▸ What you will do
On every line of the listing, check for "charge"; copy the lines that have it.

-*-*-

[HSE06] FeSeCl7 [P1]: calculated band gap Eg = 3.44 eV
[r2SCAN] TiTaMo₂ intermetallic [Fm-3m]: calculated band gap Eg = 0.00 eV
[r2SCAN] Cr₉CoB₆ (chromium cobalt boride) [I4/m]: elastic modulus c16 = 17.6 GPa
[r2SCAN+rVV10] BiNi₂Se₂ (bismuth nickel selenide) [P6₃/mmc]: V/N = 19.1 A^3/atom
[r2SCAN+rVV10] indium(II) telluride (InTe) [C2/m]: centroid of the occupied Te 5p PDOS (E_VBM = 0) = -2.42 eV
[HSE06] PbPu₂O₆ (lead plutonium oxide) [C2/m]: calculated band gap Eg = 3.04 eV
[r2SCAN+rVV10] RbAgHgCl₄ (rubidium silver mercury chloride) [P2₁/m]: average atomic basin volume of rubidium from Bader analysis = 27.7 Å3, average atomic basin volume of silver from Bader analysis = 19.9 Å3, average atomic basin volume of mercury from Bader analysis = 22.9 Å3, average atomic basin volume of chlorine from Bader analysis = 30.7 Å3
[r2SCAN+rVV10] Na₂Sc₂PaSe₆ (sodium scandium protactinium selenide) [C2/m]: effective density of states in the valence band at 300 K = 1.2e+21 cm⁻³, energy offset ΔE to the next same-spin valence band = 1.71 eV, energy spacing ΔE between the α- and β-spin valence-band tops = 1.61 eV
[r2SCAN+rVV10] RbCdSbBr6 [P312]: ΔE(VB1–VB2) = 0.72 eV
[r2SCAN] RuRh₄Ga₅ intermetallic [P4/mmm]: average atomic basin volume of ruthenium from Bader analysis = 16.0 Å3, average atomic basin volume of rhodium from Bader analysis = 16.3 Å3, average atomic basin volume of gallium from Bader analysis = 10.8 Å3
[r2SCAN] V₁₄FeRu intermetallic [P4/mmm]: V-3d N(EF) per eV per V atom = 1.14, Fe-3d N(EF) per eV per Fe atom = 0.58, Ru-4d N(EF) per eV per Ru atom = 0.39
[r2SCAN+rVV10] C₁₂H₁₃BN₈ [P2₁]: elastic modulus c46 = 2.0 GPa
[r2SCAN+rVV10 shifted to the HSE06 gap] Rb4Ce3DyS8 [R-3m]: RI at 589 nm (polarization ⊥ c) = 2.09, index of refraction along c at a wavelength of 589 nm = 1.98
[r2SCAN] Rh₂VGe (rhodium vanadium germanide) [Cmcm]: average Bader charge of Rh = -0.69 e, average Bader charge of V = 1.20 e, average Bader charge of Ge = 0.18 e
[r2SCAN+rVV10] Ru(CO)₆(BF₄)₂ [I4/m]: effective mass of conduction electrons within the a–b plane = 12 m_e, electron m* (∥ c) = 5.8 m_e
[r2SCAN] PdRhGeO₆ [P4₂nm]: formation energy from the elements = -1.04 eV/atom
[r2SCAN+rVV10] bismuth arsenide (BiAs) [R3m]: average Bader charge of Bi = 0.62 e, average Bader charge of As = -0.62 e
[r2SCAN] Rh₅Pt₄ intermetallic [I4/mmm]: number of electrons in occupied 4d states per Rh atom = 8.1, rhodium 4d band centre (filled states only, Fermi level at zero) = -2.97 eV, number of electrons in occupied 5d states per Pt atom = 8.9, platinum 5d band centre (filled states only, Fermi level at zero) = -3.76 eV
[r2SCAN] In6Sn5 [C2/m]: ε2^inter(3 eV) = 8.3, ε2^inter(5 eV) = 2.1
[r2SCAN+SOC] Sn2Te3 [Pnma]: valence-band spin splitting = 0.00 meV, VB spin-splitting coefficient α = 0.00 eV Å, magnitude of the conduction-band spin splitting = 0.00 meV, linear spin-splitting coefficient of the conduction band = 0.00 eV Å
[HSE06] CuMg₁₄CoO₁₆ (copper magnesium cobalt oxide) [Pmmm]: largest magnitude of the magnetisation integrated over one Co-centred atomic sphere = 2.60 μ_B, largest magnitude of the magnetisation integrated over one Cu-centred atomic sphere = 0.75 μ_B
[r2SCAN] NaLi2(NH)(NH2) [Pm]: E_hull = 16 meV atom⁻¹, cohesion energy = 3.08 eV/atom, ρ = 1.58 g/cm³
[r2SCAN+rVV10] CaSn(H₂PO₂)₆ [R-3]: effective mass of holes in the a–b plane = 4.6 m_e, effective mass of holes in the c direction = 4.4 m_e
[r2SCAN] Tl₆RuO₆ (thallium ruthenium oxide) [R-3]: total DOS at the Fermi energy calculated with SOC = 0.18 per eV per atom
[r2SCAN+rVV10] Cs₂Na₂USe₄ (cesium sodium uranium selenide) [C2/m]: centroid of the occupied Se 4p PDOS (E_VBM = 0) = -1.82 eV
[r2SCAN+rVV10] Cs2CuMnSe4 [Fddd]: calculated band gap of the insulating spin channel = 1.55 eV
[r2SCAN+rVV10] KTl2OsCl8 [P2/m]: E_hull = 91 meV atom⁻¹, cohesion energy = 3.17 eV/atom, ρ = 4.43 g/cm³, ΔEf with SOC = -1.084 eV/atom
[r2SCAN] Ti5Fe4Sb4 [R3m]: number of electrons in occupied 3d states per Ti atom = 3.0, titanium 3d band centre (filled states only, Fermi level at zero) = -1.93 eV, number of electrons in occupied 3d states per Fe atom = 7.0, iron 3d band centre (filled states only, Fermi level at zero) = -1.92 eV, number of electrons in occupied 5s states per Sb atom = 1.5, antimony 5s band centre (filled states only, Fermi level at zero) = -10.58 eV
[r2SCAN+rVV10] Rb₃LiCe₂S₆ (rubidium lithium cerium sulfide) [C2/m]: hole effective mass at 3° from the normal to the ab plane = 8.7 m_e, effective hole mass at right angles to that direction = 2.5 m_e
[r2SCAN+rVV10] C₈H₁₆CuN₂O₅ [Pmmn]: average Bader charge of N = -1.04 e, average Bader charge of H = 0.13 e, average Bader charge of Cu = 1.16 e, average Bader charge of C = 0.65 e, average Bader charge of O = -1.26 e
[r2SCAN+U shifted to the HSE06 gap] Sr₂ScWO₆ (strontium scandium tungsten oxide) [P-1]: zero-frequency electronic refractive index = 2.19, high-frequency dielectric constant = 4.80, index of refraction n for 589 nm light = 2.32, Δn(λ → ∞) = 0.038, birefringence at a wavelength of 589 nm = 0.139, E_onset (direct absorption, α = 1/μm) = 2.47 eV
[r2SCAN] Ba₄Sr₃Zn intermetallic [P4/mmm]: formation energy from the elements = -0.06 eV/atom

-*-*-

▸ Solution to this problem
[r2SCAN] Rh₂VGe (rhodium vanadium germanide) [Cmcm]: average Bader charge of Rh = -0.69 e, average Bader charge of V = 1.20 e, average Bader charge of Ge = 0.18 e
[r2SCAN+rVV10] bismuth arsenide (BiAs) [R3m]: average Bader charge of Bi = 0.62 e, average Bader charge of As = -0.62 e
[r2SCAN+rVV10] C₈H₁₆CuN₂O₅ [Pmmn]: average Bader charge of N = -1.04 e, average Bader charge of H = 0.13 e, average Bader charge of Cu = 1.16 e, average Bader charge of C = 0.65 e, average Bader charge of O = -1.26 e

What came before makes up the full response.